- **Work instructions**
For each line in the records that contains "substituted", make a copy.

- **Data to process**
DFT results

According to r²SCAN+rVV10, an indium dopant on an antimony site (5-fold site) in stibnite antimony(III) sulfide [Pnma] (substituted fraction x = 1/16) has a substitution energy E$_{sub}$ of -0.6 eV.
According to r²SCAN, a neutral vacant phosphorus site in Y$_2$Rh$_5$P$_2$ [P4/mmm] (36-atom host supercell, chemical potentials taken from the elemental phases) has an E$_f$ of 3.9 eV.
According to PBEsol+DMFT, Fe$_5$Al$_3$ [Im$\bar{3}$m] has a largest long-lived d-shell local moment in the paramagnetic state of 2.110 Bohr magnetons and a max. instantaneous d moment of 2.467 Bohr magnetons.
At the AM05 level, a sodium dopant on a niobium site in fergusonite yttrium niobate (substituted fraction x = 1/4) (remark: doubtful: it includes the strain energy of another functional's geometry) shows a substitution energy E$_{sub}$ of 12.0 eV.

- **Task solution**
According to r²SCAN+rVV10, an indium dopant on an antimony site (5-fold site) in stibnite antimony(III) sulfide [Pnma] (substituted fraction x = 1/16) has a substitution energy E$_{sub}$ of -0.6 eV.
At the AM05 level, a sodium dopant on a niobium site in fergusonite yttrium niobate (substituted fraction x = 1/4) (remark: doubtful: it includes the strain energy of another functional's geometry) shows a substitution energy E$_{sub}$ of 12.0 eV.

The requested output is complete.